Whenever a line carries the word "coupling", pull it out of the entries.

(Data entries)
·····

Calculated properties

With r2SCAN+U, we obtain for NaInUCl6 [P-31c] a quadrupole coupling size (In) of 3.69 MHz, a highest NQR line (In) of 0.615 MHz, a field gradient Vzz (Cl) of 4.08 ×10²¹ V/m², a field gradient's asymmetry (Cl) of 0.67, a quadrupole coupling size (Cl) of 8.06 MHz and a highest NQR line (Cl) of 4.32 MHz.

With HSE06, we obtain for Na3Ba2USe6 [C2/m] a computed least direct gap of 2.13 eV.

Calculations on Y3Al5S12 [Ia-3d] with r2SCAN yield a distance to the next valence band of 0.00 eV.

With r2SCAN, we obtain for Au3Zn2Ga2 [C2/m] a states at the Fermi level per eV per atom of its element (Au 5d) of 0.085, a states at the Fermi level per eV per atom of its element (Zn 3d) of 0.006, a states at the Fermi level per eV per atom of its element (Ga 4s) of 0.13 and a states at the Fermi level per eV per atom of its element (Ga 4p) of 0.35.

Calculations on W3Mo5 [Pmm2] with r2SCAN yield a states at the Fermi level per eV per atom of its element (W 5d) of 0.37 and a states at the Fermi level per eV per atom of its element (Mo 4d) of 0.48.

With r2SCAN, we obtain for MgTi2In3 [P4/mmm] an absorption of a small sphere in water (400 to 700 nm) of 11 μm²/μm³ and an absorption of a small sphere in water (700 to 1350 nm) of 4.9 μm²/μm³.

Calculations on Rb3SrNp2O9 [P3m1] with r2SCAN+U yield a net moment of 0.07 μB/atom.

With r2SCAN, we obtain for CoNiZnAl [P4mm] an elastic constant (C11) of 227 GPa, an elastic constant (C12) of 135 GPa, an elastic constant (C13) of 125 GPa, an elastic constant (C33) of 208 GPa, an elastic constant (C44) of 137 GPa and an elastic constant (C66) of 138 GPa.

With r2SCAN, we obtain for Ba4Sc3UO12 [Im-3m] a net moment of 0.05 μB/atom.

Calculations on Ba7IrAu3 [Cm] with r2SCAN yield an energy of formation of -0.48 eV/atom.

Calculations on Mg5NbRh6 [Cmmm] with r2SCAN yield an electrons per atom (filled shells, Nb 4d) of 4.0, a band centre from the Fermi level (filled shells, Nb 4d) of -3.30 eV, an electrons per atom (filled shells, Rh 4d) of 8.7 and a band centre from the Fermi level (filled shells, Rh 4d) of -2.26 eV.

With r2SCAN+rVV10, we obtain for RbGaI2 [R-3m] an energy above hull of 130 meV/atom, a cohesive energy of 2.65 eV/atom, a density of 4.09 g/cm³ and a formation energy with spin-orbit coupling of -0.949 eV/atom.

With r2SCAN+rVV10, we obtain for YBiTe3 [R3m] an energy of formation of -0.95 eV/atom.

Calculations on Ba2GeBi2 [P2_1/c] with r2SCAN+rVV10 yield a mean Bader charge (Ba) of 1.27 e, a mean Bader charge (Ge) of -0.34 e and a mean Bader charge (Bi) of -1.10 e.

Calculations on Ta4W3Cr [P4/mmm] with r2SCAN yield a states at the Fermi level per eV per atom of its element (Ta 5d) of 0.46, a states at the Fermi level per eV per atom of its element (W 5d) of 0.66 and a states at the Fermi level per eV per atom of its element (Cr 3d) of 1.06.

With r2SCAN, we obtain for Mn3Si (trimanganese silicide) [I4/mmm] a colour CIELAB (L*) of 78, a colour CIELAB (a*) of 0.00, a colour CIELAB (b*) of 2 and a colour CIELAB (C*) of 2.

With r2SCAN, we obtain for Li6UTi2N6 [P-31m] a states at Fermi level with spin-orbit coupling of 0.20 per eV per atom.

With r2SCAN+rVV10, we obtain for K4GaBr7 [C2] an energy above hull of 79 meV/atom, a cohesive energy of 3.01 eV/atom and a density of 3.11 g/cm³.

Calculations on AgPSe4 [C2/c] with r2SCAN+rVV10 yield a hole mass (at 5° from the normal to the bc plane) of 0.43 m_e, a hole mass (along b) of 0.47 m_e and a hole mass (at 5° from c) of 1.8 m_e.

Calculations on Ga4BiSb2Te [I-42m] with r2SCAN+rVV10 yield a plasma frequency of 3.48 eV, a rms Fermi velocity of 6.40 ×10⁵ m/s, a resistivity times mean free path of 28.6 ×10⁻¹⁶ Ω m², a lowest plasma frequency of 3.08 eV, a highest plasma frequency of 3.67 eV and a resistivity times mean free path along best axis of 26.9 ×10⁻¹⁶ Ω m².

With r2SCAN+rVV10 shifted to the HSE06 gap, we obtain for Ca(SH)Cl [C2/m] a refractive index at 589 nm (perpendicular to the bc plane) of 1.76, a refractive index at 589 nm (along b) of 1.77 and a refractive index at 589 nm (along c) of 1.77.

With r2SCAN, we obtain for La2Ni2Zn [Immm] a colour CIELAB (L*) of 80, a colour CIELAB (a*) of 0.00, a colour CIELAB (b*) of -1 and a colour CIELAB (C*) of 1.

With r2SCAN, we obtain for La3Ag2Sn4 [C2/m] a states at Fermi level with spin-orbit coupling of 0.38 per eV per atom.

Calculations on Na5GeP3 [P2_1/c] with r2SCAN yield an energy above hull of 0.0 meV/atom, a cohesive energy of 2.64 eV/atom and a density of 2.42 g/cm³.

DFT results

| compound | system | theory | remark | result |
|---|---|---|---|---|
| bare W(110) | tetrakis(dimethylamido)hafnium adsorbed on a full inhibitor layer of ethanol (bound by EtOH → C2H5O* + ½ H2; 6.7 per nm²), less one molecule per cell,, 1.48 nm² cell | transition-state theory on optB88-vdW//r2SCAN+rVV10 | not checked against measurements; its electronic state is in doubt; the reference layer relaxed to a lower form; with estimated vibrations | decadic logarithm of the molecular desorption rate constant in s⁻¹ at 150 °C 10.4; decadic logarithm of the molecular desorption rate constant in s⁻¹ at 250 °C 12.1 |
| Cu(111) (clean surface) | Hf(NO3)4 adsorbed on a full inhibitor layer of aniline (bound by aniline → C6H6N* + ½ H2; 5.4 per nm²), 1.48 nm² cell | transition-state theory on optB88-vdW//r2SCAN+rVV10 | not checked against measurements; with estimated vibrations | decadic logarithm of the molecular desorption rate constant in s⁻¹ at 150 °C 11.0; decadic logarithm of the molecular desorption rate constant in s⁻¹ at 250 °C 12.3 |
| amorphous SiO2 with 4.1 OH per nm² | tetrakis(dimethylamido)titanium adsorbed on a full inhibitor layer of bis(dimethylamino)dimethylsilane (bound by SiMe2(NMe2)2 + H* → SiC4H12N* + C2H7N; 2.1 per nm²), 1.45 nm² cell | transition-state theory on rev-vdW-DF2//r2SCAN+rVV10 | not checked against measurements; one patch of a glass that a learned potential made; the slab has a lower form; with estimated vibrations | decadic logarithm of the molecular desorption rate constant in s⁻¹ at 150 °C 12.6 |
| amorphous Si3N4 with surface densities of 4.3 NH2 and 4.3 NH per nm² | tetrakis(dimethylamido)hafnium adsorbed on a full inhibitor layer of acetylacetone (enol) (bound by Hacac + NH2* → C5H7O2* + NH3; 3.4 per nm²), less one molecule per cell,, 1.16 nm² cell | transition-state theory on optB88-vdW//r2SCAN+rVV10 | not checked against measurements; one patch of a glass that a learned potential made; the slab has a lower form; with estimated vibrations | decadic logarithm of the molecular desorption rate constant in s⁻¹ at 150 °C 9.7; decadic logarithm of the molecular desorption rate constant in s⁻¹ at 250 °C 12.4 |
| amorphous Al2O3 film surface with an areal OH density of 7.2/nm² | MoO2Cl2 adsorbed on a full inhibitor layer of aniline (bound by aniline + OH* → C6H6N* + H2O; 4.5 per nm²), less one molecule per cell,, 1.11 nm² cell | transition-state theory on optB88-vdW//r2SCAN+rVV10 | not checked against measurements; one patch of a glass that a learned potential made; the slab has a lower form; with estimated vibrations | decadic logarithm of the molecular desorption rate constant in s⁻¹ at 250 °C 11.7 |
| Ru(0001) (clean surface) | dicarbonyl(cyclopentadienyl)(ethyl)ruthenium adsorbed on a full inhibitor layer of acetic acid (bound by AcOH → C2H3O2* + ½ H2; 7.6 per nm²), 1.57 nm² cell | transition-state theory on optB88-vdW//r2SCAN+rVV10 | not checked against measurements; with estimated vibrations | decadic logarithm of the molecular desorption rate constant in s⁻¹ at 150 °C 12.1 |
| bare TiN(100) surface | tetrakis(dimethylamido)hafnium adsorbed on a full inhibitor layer of ethanol (bound by EtOH → C2H5O* + ½ H2; 6.7 per nm²), 1.78 nm² cell | transition-state theory on optB88-vdW//r2SCAN+rVV10 | not checked against measurements; with estimated vibrations | decadic logarithm of the molecular desorption rate constant in s⁻¹ at 150 °C 11.4; decadic logarithm of the molecular desorption rate constant in s⁻¹ at 250 °C 12.9 |
| amorphous HfO2 film surface with an areal OH density of 6.7/nm² | (cyclopentadienyl)tris(dimethylamido)hafnium adsorbed on a full inhibitor layer of 1,3-dimethylimidazol-2-ylidene (bound by IMe + H* → C5H9N2*; 0.8 per nm²), 1.19 nm² cell | transition-state theory on rev-vdW-DF2//r2SCAN+rVV10 | not checked against measurements; it binds more strongly between the inhibitors; one patch of a glass that a learned potential made; with estimated vibrations | decadic logarithm of the molecular desorption rate constant in s⁻¹ at 150 °C 12.4 |
| Si(100) (2×1) reconstructed surface with every dimer atom capped by one H | Si3H8 adsorbed, 1.18 nm² cell | transition-state theory on ωB97M-V//r2SCAN+rVV10 | not checked against measurements | decadic logarithm of the molecular desorption rate constant in s⁻¹ at 150 °C 10.9; decadic logarithm of the molecular desorption rate constant in s⁻¹ at 250 °C 12.0; decadic logarithm of the molecular desorption rate constant in s⁻¹ at 350 °C 12.8 |
| Co native oxide surface model: wurtzite CoO(0001), 5.7 OH/nm², all bridging | tetrakis(dimethylamido)hafnium adsorbed on a full inhibitor layer of acetic acid (bound by AcOH + OH* → C2H3O2* + H2O; 5.7 per nm²), less one molecule per cell,, 1.40 nm² cell | transition-state theory on rev-vdW-DF2//r2SCAN+rVV10 | not checked against measurements; this method nearly closes the oxide's gap; with estimated vibrations | decadic logarithm of the molecular desorption rate constant in s⁻¹ at 150 °C 12.1 |
| amorphous TiO2 film surface with an areal OH density of 4.1/nm² | tetrakis(dimethylamido)hafnium adsorbed on a full inhibitor layer of butylphosphonic acid (bound by BuPO3H2 + OH* → PC4H10O3* + H2O; 3.4 per nm²), less one molecule per cell,, 1.46 nm² cell | transition-state theory on optB88-vdW//r2SCAN+rVV10 | not checked against measurements; a better pose may have been missed; one patch of a glass that a learned potential made; the adsorbed precursor has a lower state, perhaps behind a barrier; the reference layer relaxed to a lower form; with estimated vibrations | decadic logarithm of the molecular desorption rate constant in s⁻¹ at 150 °C 11.7 |
| Mo(110) (clean surface) | bis(ethylbenzene)molybdenum adsorbed on a full inhibitor layer of ethanol (bound by EtOH → C2H5O* + ½ H2; 5.9 per nm²), less one molecule per cell,, 1.54 nm² cell | transition-state theory on rev-vdW-DF2//r2SCAN+rVV10 | not checked against measurements; the reference layer relaxed to a lower form; with estimated vibrations | decadic logarithm of the molecular desorption rate constant in s⁻¹ at 150 °C 12.2 |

·····

**Your response:**
With r2SCAN+U, we obtain for NaInUCl6 [P-31c] a quadrupole coupling size (In) of 3.69 MHz, a highest NQR line (In) of 0.615 MHz, a field gradient Vzz (Cl) of 4.08 ×10²¹ V/m², a field gradient's asymmetry (Cl) of 0.67, a quadrupole coupling size (Cl) of 8.06 MHz and a highest NQR line (Cl) of 4.32 MHz.
With r2SCAN+rVV10, we obtain for RbGaI2 [R-3m] an energy above hull of 130 meV/atom, a cohesive energy of 2.65 eV/atom, a density of 4.09 g/cm³ and a formation energy with spin-orbit coupling of -0.949 eV/atom.
With r2SCAN, we obtain for Li6UTi2N6 [P-31m] a states at Fermi level with spin-orbit coupling of 0.20 per eV per atom.
With r2SCAN, we obtain for La3Ag2Sn4 [C2/m] a states at Fermi level with spin-orbit coupling of 0.38 per eV per atom.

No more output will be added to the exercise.